What needs to be done:
Only the lines from the one containing "With optB88-vdW, we" through the final line of the entries below are wanted, each copied exactly.

Stored items
*** Begin section ***
Computed values

With HISS, we obtain for Y substituting for Nb (Y<sub>Nb</sub>) in D022 Pd<sub>3</sub>Nb (I4/mmm, #139) (1 of 9 replaced) a DOS within ~0.4 eV of E<sub>F</sub> of 0.303 states/eV per atom.
With DFT-HSE06, we obtain for a neutral vacancy on the Nb sublattice (V<sub>Nb</sub>) in Al<sub>2</sub>NbTi<sub>5</sub>C<sub>4</sub> (P3m1, #156) (48-atom supercell) a DOS within ~0.4 eV of E<sub>F</sub> of 0.253 states/eV per atom.
With DFT-HSE06, we obtain for a neutral Sn vacancy (site 2 of 2) in MgSn3 (I4/mmm) (32-atom cell) a DOS within ~0.4 eV of E<sub>F</sub> of 0.458 states/eV per atom.
With r2SCAN+SOC, we obtain for LaCa<sub>4</sub>Sr<sub>2</sub> (P3m1, #156) a DOS within ~0.4 eV of E<sub>F</sub> of 1.323 states/eV per atom.
Calculations on a neutral Cu-on-Al antisite defect (Cu<sub>Al</sub>) in Al<sub>2</sub>CuTa (P4/mmm, #123) (32-atom supercell) with DFT-r2SCAN yield a DOS within ~0.4 eV of E<sub>F</sub> of 0.292 states/eV per atom.
With DFT-PBEsol, we obtain for a neutral vacancy on the Sb sublattice (V<sub>Sb</sub>) (site 1 of 3) in In<sub>4</sub>AsSb<sub>3</sub> (P3m1, #156) (32-atom supercell) a DOS within ~0.4 eV of E<sub>F</sub> of 0.156 states/eV per atom.
With DFT-PBEsol, we obtain for a neutral La-on-Al antisite defect (La<sub>Al</sub>) (next to 8 Al and 1 Fe) in Al<sub>11</sub>FeLa (P-1, #2) (26-atom supercell) a DOS within ~0.4 eV of E<sub>F</sub> of 0.503 states/eV per atom.
Calculations on U2CrN3 (Immm) with optB88-vdW yield a DOS within ~0.4 eV of E<sub>F</sub> of 1.253 states/eV per atom, a degree of spin polarisation around E<sub>F</sub> of 30.44 % and a maximum local spin moment of 1.119 μ_B.
Calculations on a neutral Sn-on-Ca antisite in Ca2AgGa6Sn (P-4m2) (30-atom cell) with DFT-PBEsol yield a DOS within ~0.4 eV of E<sub>F</sub> of 0.288 states/eV per atom.
Calculations on a neutral vacancy on the In sublattice (V<sub>In</sub>) in In<sub>2</sub>PdY<sub>6</sub> (P-62m, #189) (27-atom supercell) with DFT-PBEsol yield a DOS within ~0.4 eV of E<sub>F</sub> of 1.379 states/eV per atom.
Calculations on Al substituting for Si (Al<sub>Si</sub>) (site 3 of 3) in GaIr<sub>3</sub>Y<sub>2</sub>Si<sub>4</sub> (C222, #21) (1 of 12 replaced) with r2SCAN+rVV10 yield a DOS within ~0.4 eV of E<sub>F</sub> of 0.438 states/eV per atom.
With DFT (LDA), we obtain for a neutral Hg vacancy in HgP2 (P-3m1) (27-atom cell) a DOS within ~0.4 eV of E<sub>F</sub> of 0.052 states/eV per atom.
With DFT-r2SCAN, we obtain for Hf substituting for W (Hf<sub>W</sub>) (site 2 of 7) in W<sub>11</sub>NbTa<sub>4</sub> (P-4m2, #115) (4.55% Hf doping) a DOS within ~0.4 eV of E<sub>F</sub> of 0.534 states/eV per atom.
With DFT-HSE06, we obtain for Cu<sub>2</sub>Pd<sub>9</sub>Mg (P4/mmm, #123) a DOS within ~0.4 eV of E<sub>F</sub> of 0.645 states/eV per atom.
Calculations on Mo<sub>3</sub>TiSe<sub>8</sub> (Pmm2, #25) with rVV10 yield a DOS within ~0.4 eV of E<sub>F</sub> of 0.396 states/eV per atom.
With vdW-DF-cx, we obtain for rock-salt hafnium monocarbide (Fm-3m, #225) a DOS within ~0.4 eV of E<sub>F</sub> of 0.134 states/eV per atom.
With mTASK, we obtain for Al<sub>2</sub>Au<sub>4</sub>ScMg (R-3m, #166) a DOS within ~0.4 eV of E<sub>F</sub> of 0.346 states/eV per atom.
With DFT-PBEsol, we obtain for a neutral Au-on-Pd antisite (next to 2 Au, 6 Pd and 4 Ta) in Ta3Pd7Au2 (I4/mmm) (24-atom cell) a DOS within ~0.4 eV of E<sub>F</sub> of 0.520 states/eV per atom.
Calculations on Ni substituting for Ge (Ni<sub>Ge</sub>) in tungsten digermanide (I4/mmm, #139) (10% Ni doping) with optB86b-vdW yield a DOS within ~0.4 eV of E<sub>F</sub> of 0.425 states/eV per atom.
Calculations on Mo<sub>4</sub>WTa<sub>3</sub> (P4/mmm, #123) with r2SCAN-L yield a DOS within ~0.4 eV of E<sub>F</sub> of 0.593 states/eV per atom.
Calculations on Pd<sub>3</sub>Ca<sub>2</sub>Si (R-3m, #166) with DFT-HSE06 yield a DOS within ~0.4 eV of E<sub>F</sub> of 0.246 states/eV per atom.
Calculations on Hf substituting for Ta (Hf<sub>Ta</sub>) in IrTaSi (Pnma, #62) (1 of 8 replaced) with DFT-HSE06 yield a DOS within ~0.4 eV of E<sub>F</sub> of 0.223 states/eV per atom.
With optB88-vdW, we obtain for a neutral Sc-on-Sn antisite defect (Sc<sub>Sn</sub>) (5-fold site) in Sn<sub>3</sub>Pd<sub>4</sub>ScBa<sub>2</sub> (P-4m2, #115) (30-atom supercell) a DOS within ~0.4 eV of E<sub>F</sub> of 0.649 states/eV per atom.
With HISS, we obtain for Hf2ZrIrAu2Al3 (Amm2) a DOS within ~0.4 eV of E<sub>F</sub> of 0.375 states/eV per atom.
*** End section ***
Exercise output:
With optB88-vdW, we obtain for a neutral Sc-on-Sn antisite defect (Sc<sub>Sn</sub>) (5-fold site) in Sn<sub>3</sub>Pd<sub>4</sub>ScBa<sub>2</sub> (P-4m2, #115) (30-atom supercell) a DOS within ~0.4 eV of E<sub>F</sub> of 0.649 states/eV per atom.
With HISS, we obtain for Hf2ZrIrAu2Al3 (Amm2) a DOS within ~0.4 eV of E<sub>F</sub> of 0.375 states/eV per atom.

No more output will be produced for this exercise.